## About this task
From the line with "Ta3Al2C [P4132], r2SCAN" to the final line, print the records exactly as they are.

• • • •

Computed values

Nb$_{5}$Pt$_{3}$O [P6$_{3}$/mcm, #193], cell and coordinates from the r²SCAN meta-GGA; LAK + Boltzmann transport with a constant relaxation time (remark: the same calculation in r2SCAN missed its lab check on Hall coefficients for a constant mean free path; the mean Hall coefficient's sign depends on the scattering that is assumed; may not be converged; so anisotropic that a polycrystal's value can lie far from the mean); ordinary weak-field Hall coefficient at 295 K (negative if electron-like) (field along a): -2.09 ×10⁻¹⁰ m³/C; ordinary weak-field Hall coefficient at 295 K (negative if electron-like) (field along c): -1.36 ×10⁻¹⁰ m³/C; ordinary weak-field Hall coefficient at 295 K (negative if electron-like) (averaged over directions): -1.85 ×10⁻¹⁰ m³/C
A15 Nb$_{3}$Ga [Pm$\bar{3}$n, #223], cell and coordinates from the r²SCAN meta-GGA; PBEsol + Boltzmann transport with a constant mean free path (remark: the same calculation in r2SCAN missed its lab check; the lattice has imaginary phonons at 295 K in one or more functionals; the mean Hall coefficient's sign depends on the scattering that is assumed); ordinary weak-field Hall coefficient at 295 K (negative if electron-like): -0.979 ×10⁻¹⁰ m³/C
LaPtGa [Pnma, #62], at the r2SCAN equilibrium geometry, lattice constants ordered b < a < c; LAK + Boltzmann transport with a constant mean free path (remark: the same calculation in r2SCAN missed its lab check; the mean Hall coefficient's sign depends on the scattering that is assumed); ordinary weak-field Hall coefficient at 295 K (negative if electron-like) (field along a): -0.448 ×10⁻¹⁰ m³/C; ordinary weak-field Hall coefficient at 295 K (negative if electron-like) (field along b): -3.72 ×10⁻¹⁰ m³/C; ordinary weak-field Hall coefficient at 295 K (negative if electron-like) (field along c): -2.10 ×10⁻¹⁰ m³/C; ordinary weak-field Hall coefficient at 295 K (negative if electron-like) (averaged over directions): -2.09 ×10⁻¹⁰ m³/C
BaTaSe$_{3}$ [P6$_{3}$/mmc, #194], cell and coordinates from the r²SCAN meta-GGA; LAK + Boltzmann transport with a constant relaxation time (remark: the same calculation in r2SCAN missed its lab check on Hall coefficients for a constant mean free path; without dispersion, so weakly bound layers or chains may lie too far apart; so anisotropic that a polycrystal's value can lie far from the mean); ordinary weak-field Hall coefficient at 295 K (negative if electron-like) (field along a): -4.29 ×10⁻¹⁰ m³/C; ordinary weak-field Hall coefficient at 295 K (negative if electron-like) (field along c): -61.6 ×10⁻¹⁰ m³/C; ordinary weak-field Hall coefficient at 295 K (negative if electron-like) (averaged over directions): -23.4 ×10⁻¹⁰ m³/C
LaPdAs [P63/mmc], r2SCAN structure; PBEsol + Boltzmann transport with a constant relaxation time (remark: the same calculation in r2SCAN missed its lab check on Hall coefficients for a constant mean free path; the mean Hall coefficient's sign depends on the scattering that is assumed; so anisotropic that a polycrystal's value can lie far from the mean); ordinary weak-field Hall coefficient at 295 K (negative if electron-like) (field along a): 129 ×10⁻¹⁰ m³/C; ordinary weak-field Hall coefficient at 295 K (negative if electron-like) (field along c): 94.9 ×10⁻¹⁰ m³/C; ordinary weak-field Hall coefficient at 295 K (negative if electron-like) (averaged over directions): 118 ×10⁻¹⁰ m³/C
Y$_{4}$C$_{5}$ [Pbam, #55], r2SCAN-optimized geometry with lattice parameters c < a < b; PBEsol + Boltzmann transport with a constant mean free path (remark: the same calculation in r2SCAN missed its lab check); ordinary weak-field Hall coefficient at 295 K (negative if electron-like) (field along a): -2.31 ×10⁻¹⁰ m³/C; ordinary weak-field Hall coefficient at 295 K (negative if electron-like) (field along b): -3.34 ×10⁻¹⁰ m³/C; ordinary weak-field Hall coefficient at 295 K (negative if electron-like) (field along c): 10.2 ×10⁻¹⁰ m³/C; ordinary weak-field Hall coefficient at 295 K (negative if electron-like) (averaged over directions): 1.52 ×10⁻¹⁰ m³/C
γ-PtBi$_{2}$, cell and coordinates from the r²SCAN meta-GGA; PBEsol + Boltzmann transport with a constant relaxation time (remark: the same calculation in r2SCAN missed its lab check on Hall coefficients for a constant mean free path; without dispersion, so weakly bound layers or chains may lie too far apart); ordinary weak-field Hall coefficient at 295 K (negative if electron-like) (field along a): 2.97 ×10⁻¹⁰ m³/C; ordinary weak-field Hall coefficient at 295 K (negative if electron-like) (field along c): 5.73 ×10⁻¹⁰ m³/C; ordinary weak-field Hall coefficient at 295 K (negative if electron-like) (averaged over directions): 3.89 ×10⁻¹⁰ m³/C
AuPb$_{2}$ [I4/mcm, #140], cell and coordinates from the r²SCAN meta-GGA; PBEsol + Boltzmann transport with a constant mean free path (remark: the same calculation in r2SCAN missed its lab check); ordinary weak-field Hall coefficient at 295 K (negative if electron-like) (field along a): -2.07 ×10⁻¹⁰ m³/C; ordinary weak-field Hall coefficient at 295 K (negative if electron-like) (field along c): 1.78 ×10⁻¹⁰ m³/C; ordinary weak-field Hall coefficient at 295 K (negative if electron-like) (averaged over directions): -0.782 ×10⁻¹⁰ m³/C
La$_{4}$CoCd [F$\bar{4}$3m, #216], cell and coordinates from the r²SCAN meta-GGA; r2SCAN + Boltzmann transport with a constant relaxation time (remark: this method missed its lab check on Hall coefficients for a constant mean free path); ordinary weak-field Hall coefficient at 295 K (negative if electron-like): -19.3 ×10⁻¹⁰ m³/C
α-ThSi2-type LaGe$_{2}$ [I4$_{1}$/amd, #141], cell and coordinates from the r²SCAN meta-GGA; HSE06 + Boltzmann transport with a constant mean free path (remark: the same calculation in r2SCAN missed its lab check); ordinary weak-field Hall coefficient at 295 K (negative if electron-like) (field along a): -3.25 ×10⁻¹⁰ m³/C; ordinary weak-field Hall coefficient at 295 K (negative if electron-like) (field along c): -12.0 ×10⁻¹⁰ m³/C; ordinary weak-field Hall coefficient at 295 K (negative if electron-like) (averaged over directions): -6.17 ×10⁻¹⁰ m³/C
hcp Cd [P63/mmc]; RPBE + Boltzmann transport with electron-phonon scattering (remark: the same calculation in r2SCAN missed its lab check on Hall coefficients for a constant mean free path; the phonons aren't converged); ordinary weak-field Hall coefficient at 295 K (negative if electron-like) (field along a): 1.18 ×10⁻¹⁰ m³/C; ordinary weak-field Hall coefficient at 295 K (negative if electron-like) (field along c): 0.819 ×10⁻¹⁰ m³/C; ordinary weak-field Hall coefficient at 295 K (negative if electron-like) (averaged over directions): 1.06 ×10⁻¹⁰ m³/C; phonon-limited Hall mobility at 295 K (from the means over directions): 5.7 cm²/(V s)
LiCu$_{2}$Sn [P6$_{3}$/mmc, #194], cell and coordinates from the r²SCAN meta-GGA; HSE06 + Boltzmann transport with a constant mean free path (remark: the same calculation in r2SCAN missed its lab check); ordinary weak-field Hall coefficient at 295 K (negative if electron-like) (field along a): 2.30 ×10⁻¹⁰ m³/C; ordinary weak-field Hall coefficient at 295 K (negative if electron-like) (field along c): 2.80 ×10⁻¹⁰ m³/C; ordinary weak-field Hall coefficient at 295 K (negative if electron-like) (averaged over directions): 2.46 ×10⁻¹⁰ m³/C
Ta3Al2C [P4132], r2SCAN structure; r2SCAN with spin–orbit coupling + Boltzmann transport with a constant relaxation time (remark: the same calculation in r2SCAN missed its lab check on Hall coefficients for a constant mean free path); ordinary weak-field Hall coefficient at 295 K (negative if electron-like): -6.58 ×10⁻¹⁰ m³/C
ZrAu$_{4}$ [Pnma, #62], at the r2SCAN equilibrium geometry, lattice constants ordered b < a < c; LAK + Boltzmann transport with a constant relaxation time (remark: the same calculation in r2SCAN missed its lab check on Hall coefficients for a constant mean free path); ordinary weak-field Hall coefficient at 295 K (negative if electron-like) (field along a): -7.57 ×10⁻¹⁰ m³/C; ordinary weak-field Hall coefficient at 295 K (negative if electron-like) (field along b): -6.02 ×10⁻¹⁰ m³/C; ordinary weak-field Hall coefficient at 295 K (negative if electron-like) (field along c): -4.59 ×10⁻¹⁰ m³/C; ordinary weak-field Hall coefficient at 295 K (negative if electron-like) (averaged over directions): -6.06 ×10⁻¹⁰ m³/C
LiSn [P2/m, #10], at the r2SCAN equilibrium geometry, lattice constants ordered b < a < c; r2SCAN + Boltzmann transport with a constant mean free path (remark: this method missed its lab check; the bands' parts of the mean Hall coefficient nearly cancel, so unequal scattering could change even its sign; so anisotropic that a polycrystal's value can lie far from the mean); ordinary weak-field Hall coefficient at 295 K (negative if electron-like) (averaged over directions): 1.06 ×10⁻¹⁰ m³/C
ZrCd [P4/nmm, #129], cell and coordinates from the r²SCAN meta-GGA; LAK + Boltzmann transport with a constant relaxation time (remark: the same calculation in r2SCAN missed its lab check on Hall coefficients for a constant mean free path; a component's sign depends on the scattering that is assumed); ordinary weak-field Hall coefficient at 295 K (negative if electron-like) (field along a): 6.64 ×10⁻¹⁰ m³/C; ordinary weak-field Hall coefficient at 295 K (negative if electron-like) (field along c): 0.107 ×10⁻¹⁰ m³/C; ordinary weak-field Hall coefficient at 295 K (negative if electron-like) (averaged over directions): 4.46 ×10⁻¹⁰ m³/C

• • • •

## Result of this exercise
Ta3Al2C [P4132], r2SCAN structure; r2SCAN with spin–orbit coupling + Boltzmann transport with a constant relaxation time (remark: the same calculation in r2SCAN missed its lab check on Hall coefficients for a constant mean free path); ordinary weak-field Hall coefficient at 295 K (negative if electron-like): -6.58 ×10⁻¹⁰ m³/C
ZrAu$_{4}$ [Pnma, #62], at the r2SCAN equilibrium geometry, lattice constants ordered b < a < c; LAK + Boltzmann transport with a constant relaxation time (remark: the same calculation in r2SCAN missed its lab check on Hall coefficients for a constant mean free path); ordinary weak-field Hall coefficient at 295 K (negative if electron-like) (field along a): -7.57 ×10⁻¹⁰ m³/C; ordinary weak-field Hall coefficient at 295 K (negative if electron-like) (field along b): -6.02 ×10⁻¹⁰ m³/C; ordinary weak-field Hall coefficient at 295 K (negative if electron-like) (field along c): -4.59 ×10⁻¹⁰ m³/C; ordinary weak-field Hall coefficient at 295 K (negative if electron-like) (averaged over directions): -6.06 ×10⁻¹⁰ m³/C
LiSn [P2/m, #10], at the r2SCAN equilibrium geometry, lattice constants ordered b < a < c; r2SCAN + Boltzmann transport with a constant mean free path (remark: this method missed its lab check; the bands' parts of the mean Hall coefficient nearly cancel, so unequal scattering could change even its sign; so anisotropic that a polycrystal's value can lie far from the mean); ordinary weak-field Hall coefficient at 295 K (negative if electron-like) (averaged over directions): 1.06 ×10⁻¹⁰ m³/C
ZrCd [P4/nmm, #129], cell and coordinates from the r²SCAN meta-GGA; LAK + Boltzmann transport with a constant relaxation time (remark: the same calculation in r2SCAN missed its lab check on Hall coefficients for a constant mean free path; a component's sign depends on the scattering that is assumed); ordinary weak-field Hall coefficient at 295 K (negative if electron-like) (field along a): 6.64 ×10⁻¹⁰ m³/C; ordinary weak-field Hall coefficient at 295 K (negative if electron-like) (field along c): 0.107 ×10⁻¹⁰ m³/C; ordinary weak-field Hall coefficient at 295 K (negative if electron-like) (averaged over directions): 4.46 ×10⁻¹⁰ m³/C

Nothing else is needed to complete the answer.